| Exercise |
Only those lines in the data below from the line containing "symmetric Σ17 [1-10]" through the line containing "hydroxylated α-Al2O3(0001), with", both included, should be restated word for word.

[Collected data]
formula; symmetry; case; functional; remark; result
reaction intermediate of SnCl2 + Al(CH3)3 → Sn(CH3)Cl + Al(CH3)2Cl (ligand exchange, gas phase); -; spin singlet, original and newly formed bonds coexisting; PBE0-D3(BJ)//ωB97X-D3(BJ); not checked against measurements; enthalpy at 298 K with respect to the infinitely separated reactants -89.8 kJ/mol
Ga2O3 in the amorphous state; -; Ga atom (bonded to 5 O at 1.87 to 2.11 Å), defect-free quenched configuration #1; DFT (r2SCAN); "such values missed their lab check; a learned potential made the glass"; "⁷¹Ga quadrupolar coupling constant C_Q -15.0 MHz; electric field gradient asymmetry parameter 0.59"
symmetric Σ17 [1-10] tilt boundary on (334) in RuAl with the CsCl structure; -; -; DFT (PBEsol); not checked against measurements; work of separation (W_sep) 4.36 J/m²
monoclinic HfO2; -; Nb_{Hf}–V_{O}, O site surrounded by 3 Hf atoms averaging 2.08 Å away, m_tot(q = +2) = 1 μB, m_tot(q = +1) = 0 μB; hybrid DFT (HSE06); "a lower electronic state was found; such energies were too low in their lab check"; "vertical emission energy for recombination of a conduction band electron with the defect in charge state +2 1.18 eV; E_opt (vertical), electron photoionization to the conduction band from charge +1 3.21 eV"
hydroxylated α-Al2O3(0001), with 15.3 bridging OH per nm²; -; "reaction O-SiMe3* + H2O → O-H* + SiMe3(OH) (inhibitor's displacement; following O-H* + SiMe3(NMe2) → O-SiMe3* + HNMe2; the grafted Si is bonded to one O of the surface), 1.37 nm² cell"; ωB97M-V//r²SCAN+rVV10; "not checked against measurements; other bonds change too; the saddle covers only part of the step"; "activation energy from the adsorbed state 2.11 eV; ΔE_TS with reactants at infinite separation as reference 1.49 eV; E_b,rev referenced to the adsorbed products 2.10 eV"
hydrolysis of the Ge-Ge bond in GeH2(GeH3)-GeH3 (a cluster model of germanium) in aqueous solution; -; model with 3 extra explicit waters, reacting directly in pure water without forming an adduct; PBE0-D3(BJ)/SMD//B3LYP-D4; this method missed its lab check; "free energy of the pre-reaction complex with respect to the isolated reactants at 25 °C 19.3 kJ/mol; Gibbs free energy change from the separated reactants to the bond-cleaved intermediate bearing a new group on the central atom at 25 °C 151.9 kJ/mol; Gibbs free energy of the product complex relative to the separated reactants at 25 °C 46.9 kJ/mol"
unsupported 4-cation-layer (110) slab cleaved from ferroelectric o-ZrO2 (Pca21); -; polar axis along c, clean surfaces; one-shot HSE06 on r²SCAN+rVV10 orbitals and geometries; "not checked against measurements; the k-mesh can miss a band edge"; "ionisation potential averaged over the two faces 6.75 eV; mean of the top- and bottom-surface EAs 1.48 eV; theoretical E_gap (counting any surface states) 5.27 eV"
gas-phase ligand exchange Pt(MeCp)(CH3)3 + AlH3 → PtH(MeCp)(CH3)2 + AlH2(CH3); -; -; ωB97X-D3(BJ); -; "entropy of the singlet transition state for step 1 of 2 relative to the separated reactants at 298 K and 1 bar -174.8 J/(mol K); ZPE(TS) − ΣZPE(separated reactants) for step 1 of 2 on the singlet path 11.1 kJ/mol"
amorphous oxide with a metal composition of In:Ga:Zn = 4:1:1; -; Ga atom (bonded to 5 O at 1.88 to 2.11 Å), defect-free quenched configuration #3; HSE06 on r²SCAN geometries; "such values missed their lab check; a learned potential made the glass; the sign means little, as η is near 1"; ⁷¹Ga quadrupolar coupling constant C_Q -6.7 MHz
ferroelectric LiNbO3; -; Ta_{Nb}; hybrid DFT (HSE06); "spin-orbit coupling matters here, and is left out; less sure for a partly filled d or f shell; the carriers may be the host's own; a charge may not be stable; the host's gap is unsure"; "(+4/0) level relative to the valence band maximum 1.16 eV; (+4/0) level's depth below the conduction band minimum 4.07 eV"
wurtzite Al0.75Sc0.25N with Zn on 2.08% of the cation sites and Hf on 2.08% of the cation sites; -; stress-free, one quasi-random Al34Sc12HfZnN48 cell, single domain; r²SCAN+rVV10; not checked against measurements; "33 component of the piezoelectric stress tensor e 2.23 C/m2; 31 component of the piezoelectric stress tensor e -0.70 C/m2; 15 component of the piezoelectric stress tensor e -0.28 C/m2; thin-film piezoelectric stress constant e31,f (clamped) -1.88 C/m2"
reaction NH* → H* + N* on Ni/Si-terminated NiSi(010) (axes b < a < c); -; -; r²SCAN+rVV10//rev-vdW-DF2; not checked against measurements; reaction energy at infinite separation of the adsorbed species 0.10 eV
polar orthorhombic (Pca21) Hf0.5Zr0.5O2 with Yb on 18.8% of the cation sites and compensating vacancies on 4.69% of the O sites; -; cell and ions relaxed to zero stress, single Hf13Zr13Yb6O61 SQS cell; r²SCAN+rVV10; "not checked against measurements; the polar phase is strongly distorted"; "bulk modulus (Voigt–Reuss–Hill average) 214 GPa; arithmetic mean of the Voigt and Reuss shear moduli 90 GPa"
Nb adatom on Si-terminated NbSi2(10-12); -; -; rev-vdW-DF2; the surface itself rearranges; "d(Nb_ads–Si_surf), shortest 2.35 Å; shortest bond from adsorbate Nb to surface Nb 2.77 Å"
amorphous Si3N4 with 4.3×10¹⁴ cm⁻² NH2 and 4.3×10¹⁴ cm⁻² NH; -; "reaction [C4H8O]* + Ru(chd)(CO)3 → [C4H8O]Ru(chd)(CO)2* + CO (Ru(chd)(CO)3 = tricarbonyl(1,3-cyclohexadiene)ruthenium) at a full inhibitor layer of butanal (bound by butanal → C4H8O*; 0.9 per nm²), 1.16 nm² surface unit cell, gas-phase pressure of 10 Pa"; transition-state theory on HSE06-D3(BJ)//r²SCAN+rVV10; "not checked against measurements; a structure isn't fully relaxed; from a constrained structure, not a true saddle; its edge-sharing tetrahedra may be unusually reactive; one patch of a glass that a learned potential made; the final products' energy is unknown; the slab has a lower form; with estimated vibrations"; "log₁₀ of the net reaction rate per surface site (s⁻¹) at 150 °C, side reactions ignored -43.4; log₁₀ of the net reaction rate per surface site (s⁻¹) at 250 °C, side reactions ignored -35.3; log₁₀ of the net reaction rate per surface site (s⁻¹) at 350 °C, side reactions ignored -29.8"
Ca2Pt2Ge; C2/c; crystal structure from r²SCAN, cell edges b, c, a in order of increasing length; r²SCAN+SOC; -; ρ×λ figure of merit (constant mean free path, from the isotropic average of the conductivity tensor) 21.9 ×10⁻¹⁶ Ω m²
Rh; Fm-3m; P–vacancy complex, equilibrium vacancies, 1 bar P2, compound formation excluded; PBEsol on rescaled r²SCAN geometries; "not checked against measurements; it has a very soft mode at the vacancy, so its vibrations are rough; beyond the dilute limit, so only a formal value"; "log10 of the phosphorus solubility (atoms per host atom) at 100 °C 18.0; log10 of the phosphorus solubility (atoms per host atom) at 400 °C 9.0; log10 of the phosphorus solubility (atoms per host atom) at 800 °C 4.8"
O_ads on free-standing monolayer penta-PdS2; -; -; r²SCAN+rVV10; not checked against measurements; binding energy of the free neutral atom to the sheet (positive if bound) 3.90 eV
gaseous SnMe3(OiPr); -; name: isopropoxotrimethyltin; ωB97X-D3(BJ); -; "central atom–ligand distance d(Sn–C) 2.129 Å; d(Sn–O) 1.978 Å; smallest C–Sn–C valence angle 112 deg; largest ∠C–Sn–C 113 deg; smallest C–Sn–O valence angle 103 deg; maximum bond angle θ(C-Sn-O) 108 deg"
dissociation of adsorbed CH3C(CH)CH3 into adsorbed CH3C(C)CH3 and H on Ru(10-15); -; -; harmonic transition-state theory on RPBE//rev-vdW-DF2; -; "log10 k_f(200 °C) in s⁻¹ 10.5; log10 k_f(300 °C) in s⁻¹ 10.9; log10 k_f(400 °C) in s⁻¹ 11.3; common logarithm of the rate constant of the back reaction in s⁻¹ per site, at 300 °C and unit coverages 8.9"
pristine Co(0001); -; ordered monolayer of the phosphonic acid C8H19O3P (R-PO(OH)2 → RPO3H* + ½ H2, R = octyl), 3.81 molecules per square nanometre, with 1 in the computational cell; r²SCAN+rVV10 on rev-vdW-DF2 geometries; not checked against measurements; "monolayer formation energy per molecule from the uncoated substrate and the vapor (negative values favorable) -2.47 eV; work function of the bare surface 5.12 eV"
oxygen vacancy in amorphous indium–gallium oxide (In:Ga atomic ratio 1:5); -; 180-atom supercell, sample 8, E_F at the CBM, referenced to ½O2; DFT (r2SCAN); "a learned potential made the glass; not checked against measurements"; "min. E_f over sites (charge state +2) 2.39 eV; min. E_f over sites (charge state 0) 2.89 eV"
amorphous In-Ga-Zn oxide (In:Ga:Zn = 10:1:1); -; "O atom (bonded to 3 In and 1 Ga; to 2 In and 1 Ga without the defect; 2.49 Å from the defect) at interstitial H (charge -1; as H on metal; nearest metals Zn at 1.8 Å, In at 2.0 Å, In at 2.1 Å, Zn at 3.2 Å and In at 3.3 Å)"; DFT (r2SCAN); "not checked against measurements; a learned potential made the glass; usually not the lowest form at this charge; without the cell's charged background, about 0.2 eV higher per unit of positive charge; with the core hole its sign may differ"; "initial-state ΔBE(O 1s) vs. the O mean in the defect-free film -0.39 eV; change in the atom's initial-state O 1s binding energy on introducing the defect -0.03 eV"
half-monolayer (2×1) phase of O in triply coordinated sites on Mo(110); -; "Cl atom (in Cl3Hf; bonded to Hf, and to 2 Mo of the surface) of the adsorbed product of the step HfCl4 → HfCl3* + Cl*, surface concentration Γ = 0.89 nm⁻²"; r²SCAN ΔSCF on r²SCAN+rVV10 geometries; "its lab check passed, but had no case like this; the product may have lower forms"; Cl 2p3/2 BE (vs. E_F, one-point calibration to experiment) 198.80 eV
freestanding (110)-oriented nonpolar Pbcn Hf0.5Zr0.5O2 thin film with a thickness of 4 cation layers; -; 5.0 x 5.7 x 5.2 Å reference cell for hkl, interleaved Hf and Zr planes, uncovered surfaces; r²SCAN+rVV10; this method missed its lab check; "relative change in interlayer spacing from the bulk value for cation layers 1 and 2 (layer 1 at the surface, mean of the two faces) -0.5 %; relative change in interlayer spacing from the bulk value for cation layers 2 and 3 (layer 1 at the surface, mean of the two faces) -0.6 %"
Ir(acac)3* → Ir(CH3C(O)CC(CH3)O)(acac)2* + H* on Ir(111); -; acac: acetylacetonate; optB88-vdW//rev-vdW-DF2; the same calculation in rev-vdW-DF2 missed its lab check; "intrinsic activation energy of the surface step, from the adsorbed reactant 0.57 eV; E_TS relative to the gas-phase reactant -1.65 eV"
Cu; Fm-3m; Si_Cu-C_i pair, supercell: 108 sites, separation: 1.84 Å, shared host neighbors: none, Cu neighbors of C: 5; PBEsol on rescaled r²SCAN geometries; not checked against measurements; binding energy (positive for attraction) 0.066 eV
CoSi; P213; N_{i}; PBEsol + defect scattering theory; "not checked against measurements; only the initial slope, as a whole at.% may add far less; it's magnetic in only some functionals; may not be converged with the cell's size"; residual resistivity increase per at.% of defects, dilute limit 1110 μΩ cm per at.%
quartz (SiO2); P3221; N_{O}–P_{Si}, charge 0, atom: N with 1 P at 1.52 Å and 1 Si at 1.65 Å, part of the defect; DFT (r2SCAN); -; QTAIM atomic charge of N in the ground state -2.14 e
H/Si(100)-(2×1) at one H per dimer atom; -; reaction Si-H* + SiH2I2 → Si-SiH2I* + HI, 1.18 nm² surface unit cell, gas-phase pressure of 10 Pa; transition-state theory on optB88-vdW//r²SCAN+rVV10; "r2SCAN+rVV10 missed its lab check on sticking probabilities; an upper limit; other bonds change too; the saddle may be that of another motion; with estimated vibrations"; "log₁₀ of the net reaction rate per surface site (s⁻¹) at 150 °C, side reactions ignored -13.1; log₁₀ of the net reaction rate per surface site (s⁻¹) at 250 °C, side reactions ignored -10.6; log₁₀ of the net reaction rate per surface site (s⁻¹) at 350 °C, side reactions ignored -8.9; log₁₀ of the net reaction rate per surface site (s⁻¹) at 450 °C, side reactions ignored -7.6"
amorphous In-Ga oxide (In:Ga = 2:1); -; Ga atom (bonded to 6 O at 1.91 to 2.12 Å), defect-free, quenched sample 2; HSE06 on r²SCAN geometries; "such values missed their lab check; a learned potential made the glass; the sign means little, as η is near 1"; ⁷¹Ga quadrupolar coupling constant C_Q 17.5 MHz
the reaction AlH2(dmap)* → AlH2* + dmap* on Al-terminated θ-CuAl2(001); -; dmap: 1-dimethylamino-2-propoxide; harmonic transition-state theory on RPBE//rev-vdW-DF2; DFT didn't follow the whole path; "log10 k_f(200 °C) in s⁻¹ -1.0; log10 k_f(300 °C) in s⁻¹ 1.5; log10 k_f(400 °C) in s⁻¹ 3.3; common logarithm of the rate constant of the back reaction in s⁻¹ per site, at 300 °C and unit coverages 5.0; log₁₀ of the surface reaction probability per collision from the gas phase at 300 °C -7.8"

| Response to the exercise |
symmetric Σ17 [1-10] tilt boundary on (334) in RuAl with the CsCl structure; -; -; DFT (PBEsol); not checked against measurements; work of separation (W_sep) 4.36 J/m²
monoclinic HfO2; -; Nb_{Hf}–V_{O}, O site surrounded by 3 Hf atoms averaging 2.08 Å away, m_tot(q = +2) = 1 μB, m_tot(q = +1) = 0 μB; hybrid DFT (HSE06); "a lower electronic state was found; such energies were too low in their lab check"; "vertical emission energy for recombination of a conduction band electron with the defect in charge state +2 1.18 eV; E_opt (vertical), electron photoionization to the conduction band from charge +1 3.21 eV"
hydroxylated α-Al2O3(0001), with 15.3 bridging OH per nm²; -; "reaction O-SiMe3* + H2O → O-H* + SiMe3(OH) (inhibitor's displacement; following O-H* + SiMe3(NMe2) → O-SiMe3* + HNMe2; the grafted Si is bonded to one O of the surface), 1.37 nm² cell"; ωB97M-V//r²SCAN+rVV10; "not checked against measurements; other bonds change too; the saddle covers only part of the step"; "activation energy from the adsorbed state 2.11 eV; ΔE_TS with reactants at infinite separation as reference 1.49 eV; E_b,rev referenced to the adsorbed products 2.10 eV"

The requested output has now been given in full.